_ACTIVITY_
From the entries below, copy exactly the lines from the one that contains "Au 1.808 18.377 12.953" through the one that contains "Ca 4.667 23.546 14.982", both included, and only those.

Saved data entries
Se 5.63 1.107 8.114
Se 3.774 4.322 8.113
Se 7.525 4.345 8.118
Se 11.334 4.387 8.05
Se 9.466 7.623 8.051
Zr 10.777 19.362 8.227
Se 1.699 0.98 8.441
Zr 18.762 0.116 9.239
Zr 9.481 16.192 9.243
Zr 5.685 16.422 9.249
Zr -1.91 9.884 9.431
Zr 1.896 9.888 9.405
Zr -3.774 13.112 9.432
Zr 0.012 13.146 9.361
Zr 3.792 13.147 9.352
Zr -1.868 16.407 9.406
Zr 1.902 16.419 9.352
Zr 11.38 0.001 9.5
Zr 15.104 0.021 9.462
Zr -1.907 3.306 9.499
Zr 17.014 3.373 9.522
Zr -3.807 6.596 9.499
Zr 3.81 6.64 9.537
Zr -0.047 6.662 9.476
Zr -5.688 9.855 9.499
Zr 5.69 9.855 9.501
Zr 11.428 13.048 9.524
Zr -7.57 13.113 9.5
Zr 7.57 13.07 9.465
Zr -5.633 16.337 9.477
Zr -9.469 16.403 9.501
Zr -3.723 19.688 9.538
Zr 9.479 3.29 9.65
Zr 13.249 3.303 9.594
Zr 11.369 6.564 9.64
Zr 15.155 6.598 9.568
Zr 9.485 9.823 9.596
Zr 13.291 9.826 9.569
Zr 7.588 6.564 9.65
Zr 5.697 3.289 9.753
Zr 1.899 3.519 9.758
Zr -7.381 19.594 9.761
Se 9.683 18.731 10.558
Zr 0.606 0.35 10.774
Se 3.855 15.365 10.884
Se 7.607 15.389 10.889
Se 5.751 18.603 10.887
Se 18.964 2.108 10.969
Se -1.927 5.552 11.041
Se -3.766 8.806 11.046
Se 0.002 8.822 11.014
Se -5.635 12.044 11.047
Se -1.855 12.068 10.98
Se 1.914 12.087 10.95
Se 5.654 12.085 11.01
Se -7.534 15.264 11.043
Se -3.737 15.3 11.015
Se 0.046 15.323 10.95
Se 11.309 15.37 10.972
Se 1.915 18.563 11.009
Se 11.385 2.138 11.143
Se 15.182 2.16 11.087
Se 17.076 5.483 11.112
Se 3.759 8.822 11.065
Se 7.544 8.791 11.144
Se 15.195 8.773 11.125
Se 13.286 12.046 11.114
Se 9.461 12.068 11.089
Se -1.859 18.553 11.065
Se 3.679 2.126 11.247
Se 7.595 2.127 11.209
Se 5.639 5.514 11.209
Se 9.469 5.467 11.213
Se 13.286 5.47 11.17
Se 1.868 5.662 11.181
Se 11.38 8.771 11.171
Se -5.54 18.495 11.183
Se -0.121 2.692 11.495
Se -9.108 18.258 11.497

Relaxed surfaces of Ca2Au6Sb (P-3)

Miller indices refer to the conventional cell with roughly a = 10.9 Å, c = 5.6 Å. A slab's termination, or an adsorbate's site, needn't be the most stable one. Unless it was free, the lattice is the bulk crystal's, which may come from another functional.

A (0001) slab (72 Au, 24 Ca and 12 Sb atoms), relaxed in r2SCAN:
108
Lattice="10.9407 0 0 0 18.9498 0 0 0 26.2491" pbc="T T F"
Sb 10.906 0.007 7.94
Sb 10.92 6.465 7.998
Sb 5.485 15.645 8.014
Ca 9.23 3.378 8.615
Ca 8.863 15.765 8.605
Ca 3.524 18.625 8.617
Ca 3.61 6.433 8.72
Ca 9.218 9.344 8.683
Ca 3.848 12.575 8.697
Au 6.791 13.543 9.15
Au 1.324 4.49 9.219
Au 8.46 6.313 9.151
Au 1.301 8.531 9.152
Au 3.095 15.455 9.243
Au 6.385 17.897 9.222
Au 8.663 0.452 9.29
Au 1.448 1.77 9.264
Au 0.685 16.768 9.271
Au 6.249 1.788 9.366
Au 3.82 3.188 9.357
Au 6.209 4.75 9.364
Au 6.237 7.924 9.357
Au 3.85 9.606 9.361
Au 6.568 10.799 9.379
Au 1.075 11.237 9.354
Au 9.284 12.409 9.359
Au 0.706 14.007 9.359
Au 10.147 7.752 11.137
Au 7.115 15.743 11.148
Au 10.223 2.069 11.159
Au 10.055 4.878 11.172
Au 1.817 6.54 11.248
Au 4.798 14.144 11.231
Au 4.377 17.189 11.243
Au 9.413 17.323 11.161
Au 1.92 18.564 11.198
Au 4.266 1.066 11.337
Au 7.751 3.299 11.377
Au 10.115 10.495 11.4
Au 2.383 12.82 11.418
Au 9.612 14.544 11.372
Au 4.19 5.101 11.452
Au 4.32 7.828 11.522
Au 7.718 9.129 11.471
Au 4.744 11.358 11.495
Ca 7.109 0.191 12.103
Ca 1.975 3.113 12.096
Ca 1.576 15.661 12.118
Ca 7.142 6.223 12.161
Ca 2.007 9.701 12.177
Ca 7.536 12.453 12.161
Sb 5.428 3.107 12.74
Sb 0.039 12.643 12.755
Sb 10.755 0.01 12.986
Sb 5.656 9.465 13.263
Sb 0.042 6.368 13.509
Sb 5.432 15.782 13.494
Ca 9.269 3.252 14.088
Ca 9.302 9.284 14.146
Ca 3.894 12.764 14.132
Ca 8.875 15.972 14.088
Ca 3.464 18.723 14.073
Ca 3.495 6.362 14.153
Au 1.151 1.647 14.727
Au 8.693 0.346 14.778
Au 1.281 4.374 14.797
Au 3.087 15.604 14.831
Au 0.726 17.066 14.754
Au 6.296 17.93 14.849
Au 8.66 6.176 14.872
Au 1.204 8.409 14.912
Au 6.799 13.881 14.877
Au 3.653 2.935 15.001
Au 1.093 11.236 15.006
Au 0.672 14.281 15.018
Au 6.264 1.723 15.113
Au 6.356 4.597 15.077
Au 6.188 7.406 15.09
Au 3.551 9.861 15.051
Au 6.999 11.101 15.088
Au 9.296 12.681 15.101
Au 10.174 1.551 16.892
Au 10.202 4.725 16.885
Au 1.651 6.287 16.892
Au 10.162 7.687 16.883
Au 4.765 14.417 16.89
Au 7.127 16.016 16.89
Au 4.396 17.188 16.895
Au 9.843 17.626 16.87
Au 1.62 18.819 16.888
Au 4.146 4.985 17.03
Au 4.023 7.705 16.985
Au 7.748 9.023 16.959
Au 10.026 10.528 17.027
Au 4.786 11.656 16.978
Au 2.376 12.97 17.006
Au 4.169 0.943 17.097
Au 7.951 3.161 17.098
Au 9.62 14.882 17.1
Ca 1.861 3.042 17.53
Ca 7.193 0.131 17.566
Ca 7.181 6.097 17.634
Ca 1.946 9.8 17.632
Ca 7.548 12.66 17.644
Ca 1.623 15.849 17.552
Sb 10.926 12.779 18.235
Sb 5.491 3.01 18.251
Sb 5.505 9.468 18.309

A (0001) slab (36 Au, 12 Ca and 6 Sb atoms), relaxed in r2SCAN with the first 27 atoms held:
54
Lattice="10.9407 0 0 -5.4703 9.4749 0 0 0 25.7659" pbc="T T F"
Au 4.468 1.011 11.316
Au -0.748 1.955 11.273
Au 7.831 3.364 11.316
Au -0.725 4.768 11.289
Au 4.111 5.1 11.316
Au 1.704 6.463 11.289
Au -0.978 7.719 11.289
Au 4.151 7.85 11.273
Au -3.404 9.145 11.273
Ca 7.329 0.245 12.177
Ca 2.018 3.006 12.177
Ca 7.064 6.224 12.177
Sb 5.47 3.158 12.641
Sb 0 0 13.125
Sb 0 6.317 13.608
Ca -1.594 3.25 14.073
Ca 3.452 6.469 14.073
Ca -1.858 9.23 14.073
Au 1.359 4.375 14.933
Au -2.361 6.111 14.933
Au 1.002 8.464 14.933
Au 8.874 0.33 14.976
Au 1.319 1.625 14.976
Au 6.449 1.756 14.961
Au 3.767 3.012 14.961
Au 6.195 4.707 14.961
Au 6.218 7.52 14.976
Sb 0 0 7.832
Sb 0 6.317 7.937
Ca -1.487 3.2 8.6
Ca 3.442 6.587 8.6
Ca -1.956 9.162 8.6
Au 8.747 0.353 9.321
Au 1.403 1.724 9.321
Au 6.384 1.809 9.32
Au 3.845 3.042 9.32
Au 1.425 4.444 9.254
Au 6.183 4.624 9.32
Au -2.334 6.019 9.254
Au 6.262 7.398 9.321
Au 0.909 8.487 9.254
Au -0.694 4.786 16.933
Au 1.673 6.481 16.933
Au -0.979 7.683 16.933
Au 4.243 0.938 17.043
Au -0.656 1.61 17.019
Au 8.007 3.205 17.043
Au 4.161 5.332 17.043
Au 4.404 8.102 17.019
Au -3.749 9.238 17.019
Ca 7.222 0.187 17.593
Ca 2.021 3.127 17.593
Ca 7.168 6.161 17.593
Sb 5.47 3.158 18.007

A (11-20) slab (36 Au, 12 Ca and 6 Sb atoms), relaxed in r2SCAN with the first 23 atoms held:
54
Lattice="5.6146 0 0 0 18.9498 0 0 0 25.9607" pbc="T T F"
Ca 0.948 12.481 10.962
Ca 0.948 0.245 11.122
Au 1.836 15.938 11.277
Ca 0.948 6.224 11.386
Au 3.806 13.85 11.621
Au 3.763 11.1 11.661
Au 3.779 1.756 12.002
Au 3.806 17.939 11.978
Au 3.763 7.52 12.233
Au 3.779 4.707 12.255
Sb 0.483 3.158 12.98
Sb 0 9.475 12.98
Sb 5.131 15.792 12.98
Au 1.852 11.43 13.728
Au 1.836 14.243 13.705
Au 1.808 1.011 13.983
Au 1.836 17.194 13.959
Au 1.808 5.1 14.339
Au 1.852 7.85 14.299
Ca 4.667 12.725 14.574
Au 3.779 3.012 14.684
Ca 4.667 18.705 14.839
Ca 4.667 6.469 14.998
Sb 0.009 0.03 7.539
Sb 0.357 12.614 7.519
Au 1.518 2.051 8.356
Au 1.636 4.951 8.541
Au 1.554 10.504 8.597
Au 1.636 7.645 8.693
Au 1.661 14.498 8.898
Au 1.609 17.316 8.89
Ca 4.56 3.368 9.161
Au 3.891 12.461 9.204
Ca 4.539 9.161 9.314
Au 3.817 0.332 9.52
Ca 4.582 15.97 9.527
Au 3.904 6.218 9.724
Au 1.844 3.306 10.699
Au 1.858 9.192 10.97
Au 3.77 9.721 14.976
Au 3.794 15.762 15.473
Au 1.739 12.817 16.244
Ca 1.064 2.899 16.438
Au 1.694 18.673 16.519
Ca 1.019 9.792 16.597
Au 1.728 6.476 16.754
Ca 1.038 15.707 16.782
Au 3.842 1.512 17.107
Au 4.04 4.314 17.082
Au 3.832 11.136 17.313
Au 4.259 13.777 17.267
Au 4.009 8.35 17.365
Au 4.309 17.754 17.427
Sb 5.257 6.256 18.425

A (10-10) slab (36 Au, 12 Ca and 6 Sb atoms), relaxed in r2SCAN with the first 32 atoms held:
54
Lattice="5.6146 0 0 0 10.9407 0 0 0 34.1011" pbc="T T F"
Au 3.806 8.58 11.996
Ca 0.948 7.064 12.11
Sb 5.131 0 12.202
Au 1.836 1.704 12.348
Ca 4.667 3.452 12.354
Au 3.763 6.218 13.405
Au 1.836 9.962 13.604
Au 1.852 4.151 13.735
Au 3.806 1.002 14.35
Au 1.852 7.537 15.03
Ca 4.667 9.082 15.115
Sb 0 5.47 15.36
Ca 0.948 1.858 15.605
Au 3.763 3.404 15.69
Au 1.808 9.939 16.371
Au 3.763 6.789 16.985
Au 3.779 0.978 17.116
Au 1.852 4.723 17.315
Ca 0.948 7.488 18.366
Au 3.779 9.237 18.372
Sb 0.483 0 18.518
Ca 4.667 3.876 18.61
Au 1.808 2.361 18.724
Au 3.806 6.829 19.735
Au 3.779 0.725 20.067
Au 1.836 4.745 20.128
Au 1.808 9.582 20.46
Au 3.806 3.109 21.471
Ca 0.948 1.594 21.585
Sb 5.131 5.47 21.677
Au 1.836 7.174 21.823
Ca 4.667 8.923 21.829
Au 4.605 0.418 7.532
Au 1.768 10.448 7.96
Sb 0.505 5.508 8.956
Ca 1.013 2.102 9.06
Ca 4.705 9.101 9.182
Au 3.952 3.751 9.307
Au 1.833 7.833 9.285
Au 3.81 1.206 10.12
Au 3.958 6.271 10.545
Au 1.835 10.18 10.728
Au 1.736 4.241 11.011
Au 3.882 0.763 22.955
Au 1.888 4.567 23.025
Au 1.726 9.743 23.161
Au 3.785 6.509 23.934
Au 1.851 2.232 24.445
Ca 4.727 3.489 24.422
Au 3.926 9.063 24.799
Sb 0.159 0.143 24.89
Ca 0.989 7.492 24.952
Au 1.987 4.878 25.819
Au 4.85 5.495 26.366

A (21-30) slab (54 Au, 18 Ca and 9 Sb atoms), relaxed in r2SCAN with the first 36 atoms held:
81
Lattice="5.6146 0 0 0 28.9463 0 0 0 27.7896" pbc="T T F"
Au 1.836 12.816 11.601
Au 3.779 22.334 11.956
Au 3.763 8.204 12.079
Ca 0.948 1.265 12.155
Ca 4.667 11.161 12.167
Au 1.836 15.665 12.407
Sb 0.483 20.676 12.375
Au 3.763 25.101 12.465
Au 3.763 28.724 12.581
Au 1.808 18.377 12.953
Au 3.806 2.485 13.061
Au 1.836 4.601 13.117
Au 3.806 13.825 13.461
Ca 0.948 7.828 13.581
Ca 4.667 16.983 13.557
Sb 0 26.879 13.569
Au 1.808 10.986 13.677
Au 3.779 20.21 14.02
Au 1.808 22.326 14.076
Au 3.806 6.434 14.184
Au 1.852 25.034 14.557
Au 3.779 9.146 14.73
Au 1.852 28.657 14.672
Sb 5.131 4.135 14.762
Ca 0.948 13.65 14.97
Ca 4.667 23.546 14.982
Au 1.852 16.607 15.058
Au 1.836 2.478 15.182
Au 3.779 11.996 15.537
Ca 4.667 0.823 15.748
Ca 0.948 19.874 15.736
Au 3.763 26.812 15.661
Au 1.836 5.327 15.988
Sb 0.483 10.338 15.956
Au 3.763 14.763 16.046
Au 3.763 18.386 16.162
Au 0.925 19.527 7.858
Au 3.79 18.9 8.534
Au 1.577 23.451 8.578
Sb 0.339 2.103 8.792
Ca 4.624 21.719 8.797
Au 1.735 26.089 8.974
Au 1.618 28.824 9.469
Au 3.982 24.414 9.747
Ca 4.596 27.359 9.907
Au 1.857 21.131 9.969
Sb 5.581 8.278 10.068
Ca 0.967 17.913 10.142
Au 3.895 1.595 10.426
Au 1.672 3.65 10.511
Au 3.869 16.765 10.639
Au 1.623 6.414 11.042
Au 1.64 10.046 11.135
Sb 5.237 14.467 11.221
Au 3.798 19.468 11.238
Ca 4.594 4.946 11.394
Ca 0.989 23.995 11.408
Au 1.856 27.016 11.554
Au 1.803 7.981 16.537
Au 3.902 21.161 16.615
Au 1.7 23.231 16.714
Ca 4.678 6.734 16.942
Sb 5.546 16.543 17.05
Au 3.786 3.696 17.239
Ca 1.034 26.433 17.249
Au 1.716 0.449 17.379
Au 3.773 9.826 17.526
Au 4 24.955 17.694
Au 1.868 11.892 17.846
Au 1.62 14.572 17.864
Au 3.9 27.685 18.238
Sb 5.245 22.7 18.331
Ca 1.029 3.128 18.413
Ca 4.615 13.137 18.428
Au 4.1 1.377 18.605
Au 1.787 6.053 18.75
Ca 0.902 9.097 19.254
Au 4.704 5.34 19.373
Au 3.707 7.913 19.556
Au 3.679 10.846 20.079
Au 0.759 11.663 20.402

_SOLVED EXERCISE_
Au 1.808 18.377 12.953
Au 3.806 2.485 13.061
Au 1.836 4.601 13.117
Au 3.806 13.825 13.461
Ca 0.948 7.828 13.581
Ca 4.667 16.983 13.557
Sb 0 26.879 13.569
Au 1.808 10.986 13.677
Au 3.779 20.21 14.02
Au 1.808 22.326 14.076
Au 3.806 6.434 14.184
Au 1.852 25.034 14.557
Au 3.779 9.146 14.73
Au 1.852 28.657 14.672
Sb 5.131 4.135 14.762
Ca 0.948 13.65 14.97
Ca 4.667 23.546 14.982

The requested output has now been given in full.